[Prompt] From the entries below, copy exactly the lines from the one that contains "rhombohedral PbAg2SrCl6 |" through the one that contains "GGA-PBEsol | - | -1.3 |", both included, and only those.

[Information]
DFT results

With r2SCAN+rVV10, we obtain for 2H-niobium diselenide a shear modulus G of 27.0 GPa, a modulus of elasticity in tension of 67.4 GPa, a Poisson coefficient of 0.25, a crystal density of 6.21 g/cc, a K of 34.2 GPa and an elastic anisotropy (universal index) of 3.5. Experiment gives NbSe2 (P63/mmc) a density of 6.3 g/cm³ (hexagonal, 298 K) and a bulk modulus of 41 GPa.
With r2SCAN+rVV10, we obtain for Tl3YBi2Te6 (C2/m) an energy above the hull (EAH) of 6 meV/atom, an atomisation energy per atom of 3.27 eV/atom, a crystal density of 7.53 g/cc and a formation energy E_f calculated with spin–orbit coupling (SOC) of -0.567 eV/atom.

| Formula | Space group | Method | Remark | net spin moment [μB per atom] |
|---|---|---|---|---|
| tetragonal WMo2N2 | #139 | DFT-PBE | - | 0.0 |
| Cs4PtCl2 | I4/mmm | r2SCAN+rVV10 | - | 0.0 |
| orthorhombic Mn(HCO3)2 | #61 | r2SCAN+U+rVV10 | - | 0.0 |
| orthorhombic Bi2Se3 | Pnma | r2SCAN+D3 | - | 0.0 |
| rhombohedral Sr2AsH | #166 | DFT-PBE | - | 0.0 |
| cubic RbWN2 | #227 | DFT (r2SCAN) | - | 0.0 |
| triclinic Ca3Os2Tc2O12 | #1 | DFT (r2SCAN) | - | 0.0 |
| monoclinic S2Cl2·H2O | #4 | r2SCAN+D4 | - | 0.0 |
| AuOBr | Cmme | r2SCAN+D4 | - | 0.0 |
| LaRu2Si2 | I4/mmm | DFT-PBE | - | 0.0 |
| hexagonal EuIr2 | #194 | DFT (r2SCAN) | - | 2.2 |
| tetragonal GeRuO4 | #109 | DFT (r2SCAN) | - | 0.0 |
| rhombohedral LuP3O9 | #155 | DFT (r2SCAN) | - | 0.0 |
| FeCl3 | R-3 | PBE+U | - | 0.0 |
| cubic CuBC4N4 | #215 | r2SCAN+rVV10 | - | 0.0 |
| tetragonal MgMn3CoNi3 | #99 | DFT (r2SCAN) | - | 1.8 |
| monoclinic BeTiN2 | #14 | r2SCANh | - | 0.0 |
| monoclinic Sr8Fe2O7N2 | #12 | DFT (r2SCAN) | - | 0.0 |
| tetragonal K2CuFeF6 | #139 | DFT (r2SCAN) | - | 0.0 |
| rhombohedral Cs2RbInCl6 | #148 | r2SCAN+rVV10 | - | 0.0 |
| tetragonal UNTe | #129 | r2SCAN+rVV10 | - | 0.3 |
| tetragonal SrTcRhSi2 | #129 | DFT (r2SCAN) | the magnetic order is undecided | 0.2 |
| tetragonal Mn3Co6Sn2As | #139 | DFT (r2SCAN) | - | 1.3 |
| rhombohedral BaNi(CO3)2 | #167 | DFT (r2SCAN) | - | 0.0 |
| Crystal | Space group | experimental value | Method | Remark | Formation enthalpy [eV atom⁻¹] |
|---|---|---|---|---|---|
| hexagonal AlYAg | P63/mmc | - | HSE | - | -0.4 |
| cubic Al4CdCa | F-43m | - | PET-OMAD-S (machine-learned potential) | - | -0.1 |
| trigonal lithium silicofluoride | P-31m | Li2SiF6 (P321): formation enthalpy -2880 kJ/mol (298.15 K) | DFT-LDA | doubtful: it includes the strain energy of another functional's geometry | -3.4 |
| monoclinic Al2In2NP3 | C2 | - | HSE | - | -0.5 |
| hexagonal CuBaSi | P63/mmc | - | vdW-DF3-opt2 | - | -0.3 |
| rhombohedral PbAg2SrCl6 | R-3 | - | r2SCAN+rVV10 | - | -1.5 |
| monoclinic ZnMg3O4 | C2/m | - | r²SCAN | - | -2.6 |
| TiVC2 | R3m | - | HSE | - | -0.6 |
| trigonal Ta2LiNaS4 | P-3m1 | - | GGA-PBEsol | - | -1.3 |
| hexagonal SnCrO2 | P63/mmc | - | BLYP | doubtful: it includes the strain energy of another functional's geometry | -1.5 |
| Na2BaSiTe4 | I-42m | - | r²SCAN | - | -1.0 |
| rhombohedral BiRbOTe | R3m | - | r²SCAN | - | -0.9 |
| triclinic W2SeSTe2 | P1 | - | HSE06+D3(BJ) | - | -0.4 |
| cubic Hg3ZnTe4 | P-43m | - | PET-MAD-S 1.6+D3(BJ) (machine-learned potential) | - | -0.3 |
| orthorhombic Zn2Ag3CuY | Fmm2 | - | PET-OMat-S (machine-learned potential) | - | -0.2 |
| tetragonal ZnNa2O2 | I4/mmm | ZnNa2O2 (phase not stated): formation enthalpy -188 kcal/mol (298 K) | HSE | - | -1.3 |
| rhombohedral NiSrSi2 | R-3m | - | MACE-MPA-0 (machine-learned potential) | - | -0.6 |
| rhombohedral TaLaMg2O6 | R-3 | - | SevenNet-l3i5+D3(BJ) (machine-learned potential) | - | -3.0 |
| rhombohedral diindium trisulfide | R-3m | In2S3 (I41/amd): formation enthalpy -355.6 kJ/mol, or -0.7371 eV/atom (298 K) | TM | doubtful: it includes the strain energy of another functional's geometry | -0.7 |
| orthorhombic PbMgGeO4 | Pmc21 | - | r2SCAN+rVV10 | - | -1.5 |
| monoclinic Sn5GeSi2C2 | Cm | - | r²SCAN | - | 0.5 |
| K2LiAgThO4 | Cm | - | GGA-PBEsol | - | -2.0 |
| cubic Li4Cl3Br | Pm-3m | - | GGA-PBEsol | - | -1.8 |
| monoclinic AgSi | P21/m | - | DFT-LDA | doubtful: it includes the strain energy of another functional's geometry | 0.3 |
| tetragonal TiScY | I4mm | - | RPA@r2SCAN | doubtful: it includes the strain energy of another functional's geometry | 0.2 |
| monoclinic Al3In3AsN4Sb | Cm | - | GGA-PBEsol | - | -0.3 |
| tetragonal PtIrW2 | P4/mmm | - | RPA@r2SCAN | - | -0.2 |
| In3Cr2NiO6 | C2/m | - | r²SCAN | not the ground state | -1.6 |
| rhombohedral ZrSn2SiO6 | R3 | - | LAK | doubtful: it includes the strain energy of another functional's geometry | -2.5 |
| monoclinic Zr2Y4C5N | Cm | - | HSE | - | -0.5 |
| triclinic Cd5STe2Se2 | P1 | - | BEEF-vdW | - | -0.6 |
| trigonal HgCd2STe2 | P3m1 | - | GGA-PBEsol | - | -0.3 |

[Task result]
| rhombohedral PbAg2SrCl6 | R-3 | - | r2SCAN+rVV10 | - | -1.5 |
| monoclinic ZnMg3O4 | C2/m | - | r²SCAN | - | -2.6 |
| TiVC2 | R3m | - | HSE | - | -0.6 |
| trigonal Ta2LiNaS4 | P-3m1 | - | GGA-PBEsol | - | -1.3 |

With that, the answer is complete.